### [Work item]
Could you set down exactly the lines of the data below, starting at the one that holds "Q: What does ML-r²SCAN+rVV10 give for hexagonal" and ending at the one that holds "Q: What does ML-r²SCAN with HSE06 band", both included, and only those?

### [Excerpted records]
Estimates from a network trained on simulations for real and hypothetical materials.

Task: estimate the ML-DFT-r2SCAN result for a (321)-oriented surface of tetragonal Zr2Pd (I4/mcm).
Answer: E_surf 1.83 J m-2

Task: estimate the ML-r²SCAN+rVV10 result for the NbS2–ML ZrS3 interface.
Answer: Wad (unrelaxed) 0.28 J m-2

Task: estimate the ML-DFT-r2SCAN result for a largely disordered Lu3Nb electrode on amorphous HfO2, with 4.5 O/nm² at the interface (remark: a learned potential made the glass; this method failed a lab check).
Answer: Φm,eff 3.38 eV

Q: What does ML-r²SCAN+rVV10 give for the Tl(0001)–ML arsenene interface?
A: The Wad (unrelaxed) is 0.48 J m-2.

Task: estimate the ML-DFT-r2SCAN result for tetragonal Mn2Cr2Ga2CoRh (P4mm).
Answer: bulk elastic modulus 129 GPa

Q: What does ML-r²SCAN+rVV10 give for monoclinic Y4BiAs2Se (P2/m)?
A: The modulus of rigidity (G) is 51 GPa.

Task: estimate the ML-r²SCAN+rVV10 result for fcc Al(100) on a rhombohedral LiTaO3(11-20) substrate (remark: this method failed a lab check).
Answer: work of separation 1.22 J m-2

Task: estimate the ML-r²SCAN+rVV10 result for the Zr5P2S4 homobilayer (remark: this method failed a lab check).
Answer: work of separation 0.374 J m-2

Q: What does ML-DFT-r2SCAN give for orthorhombic Mo2FePt3 (Cmmm)?
A: The bulk elastic modulus is 260 GPa.

Q: What does ML-r²SCAN+rVV10 give for the TaN(110)–ML MoSSe (Se side down) interface?
A: The Wad (unrelaxed) is 1.36 J m-2.

Q: What does ML-HSE06 + SOC give for the interface of In0.5Al0.375Ga0.125As with Al0.6875Ga0.3125As0.25Sb0.75, pseudomorphic on InP(001) (remark: this method failed a lab check)?
A: The valence band step from Al0.6875Ga0.3125As0.25Sb0.75 to In0.5Al0.375Ga0.125As is -0.59 eV.

Task: estimate the ML-r²SCAN+U result for orthorhombic Ca8NbMo15O32 (Pmmn).
Answer: modulus of rigidity (G) 42.2 GPa

Q: What does ML-DFT-r2SCAN give for orthorhombic ZrNbW14 (Cmmm)?
A: The predicted band-gap energy is 0.00 eV.

Q: What does ML-DFT-r2SCAN give for cubic IrPtWMg (F-43m)?
A: The modulus of rigidity (G) is 64 GPa.

Task: estimate the ML-r²SCAN+rVV10 result for amorphous TaHfOx (Ta:Hf = 66:34) (remark: a learned potential made the glass).
Answer: E-modulus 106 GPa

Q: What does ML-r²SCAN+rVV10 with HSE06 band edges give for Mo(110)/LiTaO3(10−10)?
A: The Ec − EF at the interface is 0.98 eV.

Q: What does ML-DFT-r2SCAN give for a crystalline Pd3V electrode on amorphous Al2O3 (remark: a learned potential made the glass)?
A: The W_sep (unrelaxed) is 1.81 J m-2.

Task: estimate the ML-DFT-r2SCAN result for a (111)-oriented surface of orthorhombic Sc2MgAs (Cmcm).
Answer: work function 3.48 eV

Q: What does ML-r²SCAN+rVV10 give for hexagonal K2NaP (P6_3/mmc)?
A: The predicted band-gap energy is 0.82 eV.

Q: What does ML-DFT-HSE06 give for Se3H3CdNaO6 (P213)?
A: The ε_inf is 2.96.

Q: What does ML-DFT-r2SCAN give for tetragonal Ba5GaBi2 (I4/mcm)?
A: The plasma energy ħω_p is 0.86 eV.

Task: estimate the ML-r²SCAN+rVV10 result for amorphous MgKAlOx (Mg:K:Al = 61:24:15) (remark: a learned potential made the glass).
Answer: formation energy per atom -2.71 eV atom⁻¹

Task: estimate the ML-DFT-r2SCAN result for tetragonal Ba2V3Tc6WN16 (P4mm).
Answer: predicted band-gap energy 0.00 eV

Q: What does ML-r²SCAN with HSE06 band edges give for C on B's site in CaFe2O(BO3)2 (R-3c) (remark: further charges may be stable)?
A: The (0/+) defect level above the top of the valence band is 3.08 eV.

Task: estimate the ML-DFT-r2SCAN result for the (111) surface of MgZr2Au (P4/mmm).
Answer: work function 3.97 eV

Q: What does ML-DFT-HSE06 give for monoclinic Na2ZnCoO4 (P2/c)?
A: The ε_inf is 4.82.

Q: What does ML-r²SCAN with HSE06's shift give for amorphous Ge–As–Te (10 at.% Ge, 34 at.% As and 56 at.% Te) (remark: a learned potential made the glass; this method failed a lab check)?
A: The predicted optical band gap Eg from the Tauc plot is 0.71 eV.

Task: estimate the ML-DFT-r2SCAN result for Lu4V2O11 (P213).
Answer: low-frequency dielectric constant 13.4

Task: estimate the ML-DFT-r2SCAN result for amorphous Hf88Mo12 oxide (remark: a learned potential made the glass).
Answer: εs 18.7

Task: estimate the ML-r²SCAN+rVV10 result for tetragonal AuAg5Te8 (P-42m).
Answer: ΔHf 0.03 eV atom⁻¹

Task: estimate the ML-r²SCAN with HSE06's shift result for amorphous Si81Mg19 oxide (remark: a learned potential made the glass; this method failed a lab check).
Answer: predicted optical band gap Eg from the Tauc plot 6.70 eV

Q: What does ML-r²SCAN+rVV10 give for Y(0001)/PbF2(111) (remark: this method failed a lab check)?
A: The work of separation is 2.67 J m-2.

### [Exercise answer]
Q: What does ML-r²SCAN+rVV10 give for hexagonal K2NaP (P6_3/mmc)?
A: The predicted band-gap energy is 0.82 eV.

Q: What does ML-DFT-HSE06 give for Se3H3CdNaO6 (P213)?
A: The ε_inf is 2.96.

Q: What does ML-DFT-r2SCAN give for tetragonal Ba5GaBi2 (I4/mcm)?
A: The plasma energy ħω_p is 0.86 eV.

Task: estimate the ML-r²SCAN+rVV10 result for amorphous MgKAlOx (Mg:K:Al = 61:24:15) (remark: a learned potential made the glass).
Answer: formation energy per atom -2.71 eV atom⁻¹

Task: estimate the ML-DFT-r2SCAN result for tetragonal Ba2V3Tc6WN16 (P4mm).
Answer: predicted band-gap energy 0.00 eV

Q: What does ML-r²SCAN with HSE06 band edges give for C on B's site in CaFe2O(BO3)2 (R-3c) (remark: further charges may be stable)?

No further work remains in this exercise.